**Prompt**
When the line containing "5. Fe$_2$N$_3$ [P-3m1]: PBE" is found in the data below, copy it and each line after it through the line containing "8. Hf$_2$ZrTiO$_8$ [Pmm2]: HSEsol", exactly and with no others.

**Supplied records**
%%

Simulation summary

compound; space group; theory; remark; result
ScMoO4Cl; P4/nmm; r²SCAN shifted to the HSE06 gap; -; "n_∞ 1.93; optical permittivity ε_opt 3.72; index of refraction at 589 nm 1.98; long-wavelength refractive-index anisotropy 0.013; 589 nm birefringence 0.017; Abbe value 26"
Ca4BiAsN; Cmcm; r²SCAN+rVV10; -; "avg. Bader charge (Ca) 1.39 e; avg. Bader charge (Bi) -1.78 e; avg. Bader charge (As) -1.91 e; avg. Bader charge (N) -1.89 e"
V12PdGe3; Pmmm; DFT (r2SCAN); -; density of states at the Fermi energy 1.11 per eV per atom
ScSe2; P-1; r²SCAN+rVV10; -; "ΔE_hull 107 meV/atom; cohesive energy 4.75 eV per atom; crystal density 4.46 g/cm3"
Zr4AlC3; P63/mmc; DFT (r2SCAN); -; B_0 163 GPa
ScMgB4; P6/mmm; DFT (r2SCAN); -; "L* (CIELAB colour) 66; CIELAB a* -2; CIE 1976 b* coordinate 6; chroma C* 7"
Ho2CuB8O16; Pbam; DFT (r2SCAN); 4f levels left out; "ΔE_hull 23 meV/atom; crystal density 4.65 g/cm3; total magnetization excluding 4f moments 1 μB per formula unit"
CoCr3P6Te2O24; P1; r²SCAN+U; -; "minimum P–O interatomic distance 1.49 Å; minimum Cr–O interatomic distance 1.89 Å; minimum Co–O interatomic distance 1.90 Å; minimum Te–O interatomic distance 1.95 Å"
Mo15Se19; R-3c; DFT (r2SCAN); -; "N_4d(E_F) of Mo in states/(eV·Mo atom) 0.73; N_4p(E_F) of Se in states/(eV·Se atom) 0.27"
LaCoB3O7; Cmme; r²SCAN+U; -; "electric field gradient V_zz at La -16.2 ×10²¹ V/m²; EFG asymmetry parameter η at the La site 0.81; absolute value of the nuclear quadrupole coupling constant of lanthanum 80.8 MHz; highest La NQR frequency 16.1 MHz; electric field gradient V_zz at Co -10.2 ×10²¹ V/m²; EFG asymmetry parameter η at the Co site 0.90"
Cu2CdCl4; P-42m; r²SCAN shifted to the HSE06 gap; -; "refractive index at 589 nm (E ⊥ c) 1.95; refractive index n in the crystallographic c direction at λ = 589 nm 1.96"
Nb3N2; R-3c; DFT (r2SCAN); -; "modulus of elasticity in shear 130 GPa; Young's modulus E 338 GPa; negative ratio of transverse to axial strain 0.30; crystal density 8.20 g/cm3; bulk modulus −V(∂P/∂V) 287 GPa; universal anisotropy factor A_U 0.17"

%%
%%

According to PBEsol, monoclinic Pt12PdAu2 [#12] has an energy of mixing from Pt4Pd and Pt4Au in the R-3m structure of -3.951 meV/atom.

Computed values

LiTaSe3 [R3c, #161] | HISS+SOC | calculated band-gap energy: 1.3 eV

%%
%%

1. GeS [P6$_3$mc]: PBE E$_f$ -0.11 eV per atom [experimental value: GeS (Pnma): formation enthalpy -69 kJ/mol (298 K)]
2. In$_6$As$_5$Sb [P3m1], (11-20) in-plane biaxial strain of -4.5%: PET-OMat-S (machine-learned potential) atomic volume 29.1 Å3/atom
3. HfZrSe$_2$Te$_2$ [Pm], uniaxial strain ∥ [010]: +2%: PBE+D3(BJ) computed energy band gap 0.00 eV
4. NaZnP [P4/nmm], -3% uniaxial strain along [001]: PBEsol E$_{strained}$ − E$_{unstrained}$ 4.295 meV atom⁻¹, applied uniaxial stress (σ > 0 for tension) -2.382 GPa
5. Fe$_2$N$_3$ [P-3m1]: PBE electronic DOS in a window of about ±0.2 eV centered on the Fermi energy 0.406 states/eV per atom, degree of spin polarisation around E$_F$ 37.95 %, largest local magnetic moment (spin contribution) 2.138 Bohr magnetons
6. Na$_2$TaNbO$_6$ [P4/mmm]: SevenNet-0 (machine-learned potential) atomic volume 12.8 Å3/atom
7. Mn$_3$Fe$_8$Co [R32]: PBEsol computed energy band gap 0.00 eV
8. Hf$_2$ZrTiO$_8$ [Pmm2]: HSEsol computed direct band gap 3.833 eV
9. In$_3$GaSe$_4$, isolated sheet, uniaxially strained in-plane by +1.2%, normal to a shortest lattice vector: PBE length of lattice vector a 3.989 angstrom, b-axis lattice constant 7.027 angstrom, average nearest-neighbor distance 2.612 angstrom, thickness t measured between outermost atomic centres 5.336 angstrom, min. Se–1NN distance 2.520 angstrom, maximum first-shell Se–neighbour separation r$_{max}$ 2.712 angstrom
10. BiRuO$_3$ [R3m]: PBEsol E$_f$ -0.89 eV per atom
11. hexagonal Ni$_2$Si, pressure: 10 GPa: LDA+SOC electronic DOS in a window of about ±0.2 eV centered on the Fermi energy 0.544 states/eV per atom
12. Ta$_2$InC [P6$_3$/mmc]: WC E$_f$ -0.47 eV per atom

%%

**Result below**
5. Fe$_2$N$_3$ [P-3m1]: PBE electronic DOS in a window of about ±0.2 eV centered on the Fermi energy 0.406 states/eV per atom, degree of spin polarisation around E$_F$ 37.95 %, largest local magnetic moment (spin contribution) 2.138 Bohr magnetons
6. Na$_2$TaNbO$_6$ [P4/mmm]: SevenNet-0 (machine-learned potential) atomic volume 12.8 Å3/atom
7. Mn$_3$Fe$_8$Co [R32]: PBEsol computed energy band gap 0.00 eV
8. Hf$_2$ZrTiO$_8$ [Pmm2]: HSEsol computed direct band gap 3.833 eV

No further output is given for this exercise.